• EXERCISE PROMPT:
Look in the material below for the line holding "At the ML-estimated r²SCAN+rVV10 level, Ru5Si3(010)". Set it down exactly, with each later line up to and including the line holding "Calculations on Ba".

• SOURCE MATERIAL:

Surrogate-model predictions

formula & system & functional & remark & ε(+1/0) above the valence band maximum [eV] \\
\hline
β-Ga2O3 & Na_i interstitial beside Be substituting for Ga & ML-predicted HSE06 & shallow levels aren't counted & 0.61 \\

Rough figures, taken from calculations and perturbed at random

Ta in Im-3m, O migration by the interstitial mechanism, bcc by approximate r²SCAN -> migration energy (Em) for three-dimensional transport 1.01 eV
θ-Al₂O₃, Siᵢ diffusion, charge state +4 by approximate HSE06 (remark: In r2SCAN a form with the displaced host atom further from the guest, or the host further rearranged, lies up to 0.2 eV below the lowest compact form) -> Em along [0 1 0] 1.74 eV
ZrO2 in P21/c, In migration by the interstitial mechanism, monoclinic, charge +3 by approximate r²SCAN -> E_mig within the (-1 0 2) plane 1.93 eV
bixbyite Sc₂O₃, diffusion of Sc-site Zr via Sc vacancies, charge state -2 by approximate r²SCAN -> migration energy (Em) for three-dimensional transport 3.11 eV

Estimates for ideal, clean interfaces

At the ML-estimated r²SCAN+rVV10 level, Ni(111) [Fm-3m] on AlP(110) [F-43m] (remark: this method failed a lab check: work of separation) shows a work of separation of 2.5 J/m².
At the ML-estimated r²SCAN+rVV10 level, Pnma SrHfO3(010) on Pm-3m TlBr(110) shows a work of separation of 0.8 J/m².
According to ML-estimated r²SCAN+rVV10, Fm-3m CoSi2(110) on P3121 IrGe4(10-11) has a work of separation of 2.2 J/m².
At the ML-estimated r²SCAN+rVV10 level, P21/m HfS3(001) on Pm-3m Na3OCl(110) shows a work of separation of 0.4 J/m².
At the ML-estimated r²SCAN+rVV10 level, LuIr2(111) [Fd-3m] on Cu3Au(100) [Pm-3m] shows a work of separation of 3.8 J/m².
According to ML-estimated r²SCAN+rVV10, Cmcm Fe3Al2Si4(001) on Fm-3m Co2FeSi(111) has a work of separation of 4.9 J/m².
According to ML-estimated r²SCAN+rVV10, P63/mmc V2AlC(0001) on Fm-3m KI(110) (remark: this method failed a lab check: work of separation) has a work of separation of 0.8 J/m².
At the ML-estimated r²SCAN+rVV10 level, Ni3C(10-14) [R-3c] on Nb5B6(010) [Cmmm] shows a work of separation of 5.1 J/m².
According to ML-estimated r²SCAN+rVV10, PrB6(111) [Pm-3m] on NiCl2(0001) [R-3m] (remark: this method failed a lab check: work of separation) has a work of separation of 0.4 J/m².
According to ML-estimated r²SCAN+rVV10, Pnnm FeSe2(010) on R-3m CuAlO2(01-12) has a work of separation of 0.5 J/m².
At the ML-estimated r²SCAN+rVV10 level, BaTiSi3O9(0001) [P-6c2] on MgPSe3(0001) [R-3] shows a work of separation of 0.3 J/m².
According to ML-estimated r²SCAN+rVV10, ScB12(110) [Fm-3m] on NiSi3P4(102) [I-42m] (remark: this method failed a lab check: work of separation) has a work of separation of 3.1 J/m².
At the ML-estimated r²SCAN+rVV10 level, TiSb2(101) [I4/mcm] on SiS2(010) [Ibam] (remark: this method failed a lab check: work of separation) shows a work of separation of 0.3 J/m².
At the ML-estimated r²SCAN+rVV10 level, Ti(10-11) [P6_3/mmc] on RbDyO2(10-14) [R-3m] (remark: this method failed a lab check: work of separation) shows a work of separation of 1.9 J/m².
At the ML-estimated r²SCAN+rVV10 level, Ru5Si3(010) [Pbam] on Li(110) [Im-3m] shows a work of separation of 2.6 J/m².
According to ML-estimated r²SCAN+rVV10, Pm-3m Ti3AlC(100) on R-3m PdCoO2(01-12) has a work of separation of 3.6 J/m².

Machine-learning estimates, not calculations

Calculations on the Y_Hf-F_i pair in ferroelectric orthorhombic HfO2 with surrogate HSE06 yield a neutral complex dissociation energy of 0.95 eV.
With surrogate HSE06, we obtain for the nearest-neighbour configuration of substitutional Y on the Ga site and the Li_Ga substitutional defect in wurtzite GaN a stabilization energy of the pair in Li_Ga(+1) + Y_Ga(0) → Li_Ga–Y_Ga(+1) of 0.41 eV.
With estimated HSE06, we obtain for substitutional tantalum on the gallium sublattice next to tantalum in place of one gallium atom in β-Ga2O3 a binding energy (positive if they attract) (Ta_Ga(+2) + Ta_Ga(+2) → Ta_Ga–Ta_Ga(+4)) of -1.28 eV.
Calculations on Ba on Al's site next to Ge on Al's site in wurtzite AlN (space group P63mc) with ML-predicted HSE06 yield an equilibrium binding energy at mid-gap of 0.67 eV.
Calculations on interstitially diffusing Hf [+4] in ZrO2 (space group P42/nmc) (tetragonal) with ML-estimated HSE06 yield a long-range migration barrier of 2.52 eV.
With estimated r2SCAN, we obtain for interstitial Cr diffusion in C (space group Fd-3m) (diamond-cubic, charge 0) an energy barrier for diffusion (excluding formation) of 2.87 eV.
With ML-predicted HSE06, we obtain for a N_i interstitial beside substitutional Cl on the C sublattice in 4H-SiC (space group P63mc) (remark: shallow levels aren't counted) a ε(-1/-2) referenced to the valence band edge of 3.13 eV.
With ML-estimated HSE06, we obtain for an interstitial vanadium atom next to a nitrogen-on-oxygen substitution in anatase TiO<sub>2</sub> (space group I4<sub>1</sub>/amd, tetragonal) a complex binding energy (energy released on pairing) for neutral pair from neutral constituents of 2.24 eV.
With ML-estimated HSE06, we obtain for the 1NN complex of substitutional As on the O site with a single Ga atom replacing Si in α-quartz SiO2 (remark: shallow levels aren't counted) a +2/+1 level, VBM-referenced of 1.5 eV.
With ML-HSE06, we obtain for substitutional Ca on the Zn sublattice paired with an O_i interstitial in InGaZnO4 (space group P2/m) (an ordered alloy) a binding energy evaluated at mid-gap of 0.23 eV.
Calculations on interstitially diffusing N carrying total charge +1 in SrTiO3 (space group I4/mcm) (tetragonal) with surrogate r2SCAN yield a migration barrier of 1.64 eV.
With estimated HSE06, we obtain for the nearest-neighbour pair of the Mn_Y substitutional defect and an extra Na atom between lattice sites in bixbyite Y2O3 (remark: shallow levels aren't counted) a thermodynamic 0/-1 level above the valence band of 4.83 eV.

Estimated by a model fitted to DFT

Task: estimate the estimated HSE06 result for the (Br$_{\mathrm{O}}$–Ti$_{\mathrm{Al}}$) defect complex in alpha-Al$_{2}$O$_{3}$ (remark: shallow levels aren't counted).
Answer: (0/2-) CTL below the CBM 0.4 eV

Task: estimate the estimated HSE06 result for the (Ba$_{\mathrm{Hf}}$–La$_{\mathrm{Hf}}$) defect complex in monoclinic HfO$_{2}$ (P2$_{1}$/c, no. 14) (remark: shallow levels aren't counted).
Answer: acceptor ionization energy (0/-) 0.93 eV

• WRITTEN SOLUTION:
At the ML-estimated r²SCAN+rVV10 level, Ru5Si3(010) [Pbam] on Li(110) [Im-3m] shows a work of separation of 2.6 J/m².
According to ML-estimated r²SCAN+rVV10, Pm-3m Ti3AlC(100) on R-3m PdCoO2(01-12) has a work of separation of 3.6 J/m².

Machine-learning estimates, not calculations

Calculations on the Y_Hf-F_i pair in ferroelectric orthorhombic HfO2 with surrogate HSE06 yield a neutral complex dissociation energy of 0.95 eV.
With surrogate HSE06, we obtain for the nearest-neighbour configuration of substitutional Y on the Ga site and the Li_Ga substitutional defect in wurtzite GaN a stabilization energy of the pair in Li_Ga(+1) + Y_Ga(0) → Li_Ga–Y_Ga(+1) of 0.41 eV.
With estimated HSE06, we obtain for substitutional tantalum on the gallium sublattice next to tantalum in place of one gallium atom in β-Ga2O3 a binding energy (positive if they attract) (Ta_Ga(+2) + Ta_Ga(+2) → Ta_Ga–Ta_Ga(+4)) of -1.28 eV.
Calculations on Ba on Al's site next to Ge on Al's site in wurtzite AlN (space group P63mc) with ML-predicted HSE06 yield an equilibrium binding energy at mid-gap of 0.67 eV.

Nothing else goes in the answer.